## WHAT TO WORK ON
Where the word "contribution" appears in a line below, copy the whole line.

BEGIN

{"formula": "Cu2CdSnTe4", "sg": "I-4", "xc": "ML-r2SCAN+rVV10", "remark": "without LO-TO splitting", "top zone-centre optical mode [cm-1]": 186}
{"formula": "Nb3Ge/SiGe (100) interface", "xc": "ML-r2SCAN", "interface energy per unit area [J m-2]": 0.67}
{"formula": "TmAg3O6", "sg": "P3_121", "xc": "ML-r2SCAN", "modulus of elasticity in shear [GPa]": 40.2}
{"formula": "mu-Ta7Co6", "case": "(11-26) slab", "xc": "ML-r2SCAN", "surface energy per unit area [J m-2]": 2.95}
{"formula": "Ga29Ge45Te7S19 glass (at.%)", "xc": "ML-r2SCAN+rVV10", "remark": "a learned potential made the glass", "E-modulus [GPa]": 72}
{"formula": "Ba3Sr3W2N8", "sg": "Pm", "xc": "ML-HSE06", "estimated band gap [eV]": 3.03}
{"formula": "Sc3FeC3", "sg": "Cmcm", "xc": "ML-r2SCAN", "Drude plasma frequency [eV]": 2.07}
{"formula": "Y2Ge2O7", "sg": "P-43m", "xc": "ML-HSE06", "electronic contribution to the dielectric constant": 3.56}
{"formula": "Sr2HgBi2", "sg": "Cmc2_1", "xc": "ML-r2SCAN", "estimated band gap [eV]": 0.00}
{"formula": "TlEuCl3", "sg": "R3c", "xc": "ML-HSE06", "estimated band gap [eV]": 2.94}
{"formula": "GeO2–Al2O3–TiO2 glass (69.3 mol% GeO2, 13.6 mol% Al2O3, 17 mol% TiO2)", "xc": "ML-r2SCAN", "remark": "a learned potential made the glass", "ε(0)": 7.9}
{"formula": "Cu3Au(111) on W2C(111) (ζ-Fe2N structure)", "xc": "ML-r2SCAN+rVV10", "remark": "this method failed a lab check", "ideal work of separation (W_sep) [J m-2]": 3.04}
{"formula": "Cu3Au(111) on NaCl(001) (rock salt structure)", "xc": "ML-r2SCAN+rVV10 with HSE06 band edges", "n-type Schottky barrier [eV]": 3.18}
{"formula": "ZrPdAl", "sg": "P-62m", "case": "(10-10) slab", "xc": "ML-r2SCAN", "surface energy per unit area [J m-2]": 2.01}
{"formula": "KBa2AlO4", "sg": "Pmmn", "xc": "ML-r2SCAN", "enthalpy of formation [eV atom⁻¹]": -2.81}
{"formula": "amorphous Hf88La9Zr3 oxide", "xc": "ML-r2SCAN with HSE06's shift", "remark": "a learned potential made the glass; this method failed a lab check", "estimated Tauc gap [eV]": 5.46}
{"formula": "Dy3LaO6", "sg": "Pnma", "case": "(121) surface", "xc": "ML-r2SCAN", "surface energy per unit area [J m-2]": 1.18}
{"formula": "In2O3–SiO2–Ga2O3 glass (46.3 mol% In2O3, 50.7 mol% SiO2, 3 mol% Ga2O3)", "xc": "ML-r2SCAN+rVV10", "remark": "a learned potential made the glass", "formation energy [eV atom⁻¹]": -2.22}
{"formula": "LiCu4O8", "sg": "C2/m", "xc": "ML-HSE06", "estimated band gap [eV]": 0.59}
{"formula": "MnLaSe2", "sg": "C2/m", "xc": "ML-r2SCAN, quasi-harmonic to first order", "mean linear thermal expansion coefficient at room temperature from r2SCAN [10⁻⁶/K]": 13.3}
{"formula": "a-Sc2Si2O7 on a 3C-SiC substrate", "xc": "ML-r2SCAN with hybrid band edges", "remark": "a learned potential made the glass; this method failed a lab check", "conduction band offset (Sc2Si2O7 relative to 3C-SiC) [eV]": 3.00}
{"formula": "MnCoP", "sg": "P-62m", "case": "neutral phosphorus-site vacancy (VP), P-rich limit", "xc": "ML-r2SCAN", "E_f [eV]": 2.54}
{"formula": "Ho2ScHfRu6Os2", "sg": "P3m1", "case": "(11-20) slab", "xc": "ML-r2SCAN", "vacuum work function [eV]": 4.09}
{"formula": "Pt (001) in contact with MoSi-ended Mo5Si3 (110)", "xc": "ML-r2SCAN+rVV10", "remark": "this method failed a lab check", "ideal work of separation (W_sep) [J m-2]": 5.18}
{"formula": "Rb3Ag3Sb2", "sg": "R-3m", "case": "native antimony interstitial (Sb_i)", "xc": "ML-r2SCAN+rVV10 with HSE06 band edges", "remark": "further charges may be stable", "E(0/1-) - E_VBM [eV]": 1.07}
{"formula": "amorphous B76Mg17Al7 oxide", "xc": "ML-r2SCAN+rVV10", "remark": "a learned potential made the glass", "E-modulus [GPa]": 51.4}
{"formula": "Hg0.125Zn0.875S0.5625Te0.4375/In0.75Al0.25As0.625P0.375 heterojunction (substrate: InP(001))", "xc": "ML-HSE06 + SOC", "remark": "this method failed a lab check", "valence band lineup (Hg0.125Zn0.875S0.5625Te0.4375 measured from In0.75Al0.25As0.625P0.375) [eV]": -0.11}
{"formula": "Sr3YCrS6", "sg": "R-3c", "xc": "ML-r2SCAN", "electronic contribution to the dielectric constant": 5.65}
{"formula": "Tl2HgBr8", "sg": "C2/m", "case": "temperature: 300", "xc": "ML-r2SCAN+rVV10", "lattice contribution to the thermal conductivity at room temperature (directional average, single isotope per element, r2SCAN + BTE) [W/(m K)]": 0.319}
{"formula": "Li3BN2", "sg": "P2_1/c", "case": "nickel dopant on a lithium site (NiLi)", "xc": "ML-r2SCAN with HSE06 band edges", "remark": "further charges may be stable", "E(1+/0) - E_VBM [eV]": 2.28}
{"formula": "RbH3PO3I", "sg": "P2_1/c", "xc": "ML-r2SCAN", "modulus of elasticity in shear [GPa]": 6.0}
{"formula": "NbMn2", "sg": "P6/mmm", "case": "(10-11) surface", "xc": "ML-r2SCAN", "vacuum work function [eV]": 4.10}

END

## ANSWER AREA
{"formula": "Y2Ge2O7", "sg": "P-43m", "xc": "ML-HSE06", "electronic contribution to the dielectric constant": 3.56}
{"formula": "Sr3YCrS6", "sg": "R-3c", "xc": "ML-r2SCAN", "electronic contribution to the dielectric constant": 5.65}
{"formula": "Tl2HgBr8", "sg": "C2/m", "case": "temperature: 300", "xc": "ML-r2SCAN+rVV10", "lattice contribution to the thermal conductivity at room temperature (directional average, single isotope per element, r2SCAN + BTE) [W/(m K)]": 0.319}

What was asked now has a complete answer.